* Exercise instructions: Out of the material that follows, write out exactly the lines from the line with "Co2NiSi6(10-10) (#164), 9.8" to the line with "Co2Cu3(0 0 1)", both ends included, and no others.

START Extracted records

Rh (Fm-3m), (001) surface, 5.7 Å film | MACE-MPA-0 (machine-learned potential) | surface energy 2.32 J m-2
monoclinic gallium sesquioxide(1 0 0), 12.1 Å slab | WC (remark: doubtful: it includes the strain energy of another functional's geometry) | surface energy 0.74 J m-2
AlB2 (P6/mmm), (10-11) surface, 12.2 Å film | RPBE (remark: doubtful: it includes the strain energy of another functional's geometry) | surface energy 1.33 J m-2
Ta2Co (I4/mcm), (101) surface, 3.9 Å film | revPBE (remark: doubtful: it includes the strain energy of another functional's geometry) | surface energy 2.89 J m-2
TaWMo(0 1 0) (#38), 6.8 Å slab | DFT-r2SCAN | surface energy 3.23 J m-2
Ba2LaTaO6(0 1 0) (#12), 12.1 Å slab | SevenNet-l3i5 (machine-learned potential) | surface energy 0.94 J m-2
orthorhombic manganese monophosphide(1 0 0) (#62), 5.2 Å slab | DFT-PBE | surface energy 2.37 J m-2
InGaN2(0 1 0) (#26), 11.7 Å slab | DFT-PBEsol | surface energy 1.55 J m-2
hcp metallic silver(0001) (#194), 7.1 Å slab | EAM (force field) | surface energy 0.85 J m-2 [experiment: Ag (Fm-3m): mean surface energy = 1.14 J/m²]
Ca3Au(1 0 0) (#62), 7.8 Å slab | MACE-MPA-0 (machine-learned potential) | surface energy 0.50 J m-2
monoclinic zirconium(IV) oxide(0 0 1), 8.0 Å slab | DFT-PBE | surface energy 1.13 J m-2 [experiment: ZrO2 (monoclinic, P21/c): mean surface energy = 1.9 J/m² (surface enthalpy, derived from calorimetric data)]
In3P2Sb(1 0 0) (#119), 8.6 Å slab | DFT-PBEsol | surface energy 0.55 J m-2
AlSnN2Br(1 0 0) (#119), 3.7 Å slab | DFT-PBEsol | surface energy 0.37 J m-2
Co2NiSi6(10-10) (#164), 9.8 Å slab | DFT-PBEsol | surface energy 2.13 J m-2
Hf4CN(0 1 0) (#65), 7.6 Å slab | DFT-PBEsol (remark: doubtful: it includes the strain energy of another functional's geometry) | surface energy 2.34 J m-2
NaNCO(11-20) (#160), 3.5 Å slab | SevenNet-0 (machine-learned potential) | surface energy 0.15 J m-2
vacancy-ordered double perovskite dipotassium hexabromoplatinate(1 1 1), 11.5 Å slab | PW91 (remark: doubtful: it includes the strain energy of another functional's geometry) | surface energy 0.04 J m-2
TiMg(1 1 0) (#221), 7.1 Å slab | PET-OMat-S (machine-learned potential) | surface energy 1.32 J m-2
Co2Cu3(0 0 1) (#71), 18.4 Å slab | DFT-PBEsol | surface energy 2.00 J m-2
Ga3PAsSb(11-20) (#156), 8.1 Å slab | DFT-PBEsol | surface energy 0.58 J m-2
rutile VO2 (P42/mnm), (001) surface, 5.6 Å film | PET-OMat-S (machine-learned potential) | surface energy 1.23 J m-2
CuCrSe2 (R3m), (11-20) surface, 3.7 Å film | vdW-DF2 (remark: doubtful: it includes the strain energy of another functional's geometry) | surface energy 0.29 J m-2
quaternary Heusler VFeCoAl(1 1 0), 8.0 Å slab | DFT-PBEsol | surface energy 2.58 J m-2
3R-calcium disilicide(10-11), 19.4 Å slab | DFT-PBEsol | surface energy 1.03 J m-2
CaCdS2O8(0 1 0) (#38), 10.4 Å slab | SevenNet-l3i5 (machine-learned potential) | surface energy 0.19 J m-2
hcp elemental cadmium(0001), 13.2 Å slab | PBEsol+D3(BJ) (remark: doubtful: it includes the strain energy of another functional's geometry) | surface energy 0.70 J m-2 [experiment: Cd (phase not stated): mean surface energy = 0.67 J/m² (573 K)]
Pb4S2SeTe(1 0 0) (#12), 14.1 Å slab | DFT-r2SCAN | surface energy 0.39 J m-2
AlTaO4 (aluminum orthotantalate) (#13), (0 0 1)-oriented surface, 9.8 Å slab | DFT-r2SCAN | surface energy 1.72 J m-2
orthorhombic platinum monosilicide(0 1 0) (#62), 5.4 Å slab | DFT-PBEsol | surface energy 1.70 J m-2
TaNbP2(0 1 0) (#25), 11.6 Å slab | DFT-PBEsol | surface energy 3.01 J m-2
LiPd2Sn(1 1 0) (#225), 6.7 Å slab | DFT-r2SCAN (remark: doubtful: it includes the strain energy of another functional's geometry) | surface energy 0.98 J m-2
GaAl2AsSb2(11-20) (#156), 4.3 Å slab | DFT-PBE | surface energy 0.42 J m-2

END Extracted records
START Extracted records

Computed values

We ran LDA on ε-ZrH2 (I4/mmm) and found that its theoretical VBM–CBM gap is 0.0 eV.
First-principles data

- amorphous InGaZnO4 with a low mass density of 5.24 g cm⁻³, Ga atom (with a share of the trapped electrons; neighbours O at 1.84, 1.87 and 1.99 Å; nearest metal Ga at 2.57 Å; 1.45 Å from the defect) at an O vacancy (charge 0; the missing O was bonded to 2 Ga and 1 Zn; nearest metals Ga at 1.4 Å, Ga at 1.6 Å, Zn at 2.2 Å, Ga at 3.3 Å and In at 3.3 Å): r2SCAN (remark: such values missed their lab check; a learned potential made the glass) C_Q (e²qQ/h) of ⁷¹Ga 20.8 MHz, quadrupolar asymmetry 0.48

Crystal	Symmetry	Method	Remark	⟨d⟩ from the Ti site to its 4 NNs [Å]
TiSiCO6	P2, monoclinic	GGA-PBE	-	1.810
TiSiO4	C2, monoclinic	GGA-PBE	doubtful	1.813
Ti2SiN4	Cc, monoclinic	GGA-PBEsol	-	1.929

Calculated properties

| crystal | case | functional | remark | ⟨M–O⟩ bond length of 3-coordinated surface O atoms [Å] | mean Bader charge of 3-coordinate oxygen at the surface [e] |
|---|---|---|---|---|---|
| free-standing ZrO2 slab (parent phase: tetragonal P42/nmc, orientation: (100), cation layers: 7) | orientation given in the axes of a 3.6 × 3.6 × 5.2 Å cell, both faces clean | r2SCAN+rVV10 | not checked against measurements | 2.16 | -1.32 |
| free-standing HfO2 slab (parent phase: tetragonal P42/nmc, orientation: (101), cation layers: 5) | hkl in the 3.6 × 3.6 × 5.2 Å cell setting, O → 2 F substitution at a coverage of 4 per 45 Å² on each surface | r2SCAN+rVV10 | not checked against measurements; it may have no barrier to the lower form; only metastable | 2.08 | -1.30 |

END Extracted records
START Extracted records

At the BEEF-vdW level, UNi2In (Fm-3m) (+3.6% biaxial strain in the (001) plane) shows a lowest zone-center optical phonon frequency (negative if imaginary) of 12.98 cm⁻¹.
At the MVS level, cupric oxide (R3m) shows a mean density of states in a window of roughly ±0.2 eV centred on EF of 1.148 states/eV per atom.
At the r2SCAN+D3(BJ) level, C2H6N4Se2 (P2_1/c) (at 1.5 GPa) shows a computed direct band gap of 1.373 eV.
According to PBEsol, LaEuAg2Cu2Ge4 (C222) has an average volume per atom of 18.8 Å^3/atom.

END Extracted records

* Result of this task:
Co2NiSi6(10-10) (#164), 9.8 Å slab | DFT-PBEsol | surface energy 2.13 J m-2
Hf4CN(0 1 0) (#65), 7.6 Å slab | DFT-PBEsol (remark: doubtful: it includes the strain energy of another functional's geometry) | surface energy 2.34 J m-2
NaNCO(11-20) (#160), 3.5 Å slab | SevenNet-0 (machine-learned potential) | surface energy 0.15 J m-2
vacancy-ordered double perovskite dipotassium hexabromoplatinate(1 1 1), 11.5 Å slab | PW91 (remark: doubtful: it includes the strain energy of another functional's geometry) | surface energy 0.04 J m-2
TiMg(1 1 0) (#221), 7.1 Å slab | PET-OMat-S (machine-learned potential) | surface energy 1.32 J m-2
Co2Cu3(0 0 1) (#71), 18.4 Å slab | DFT-PBEsol | surface energy 2.00 J m-2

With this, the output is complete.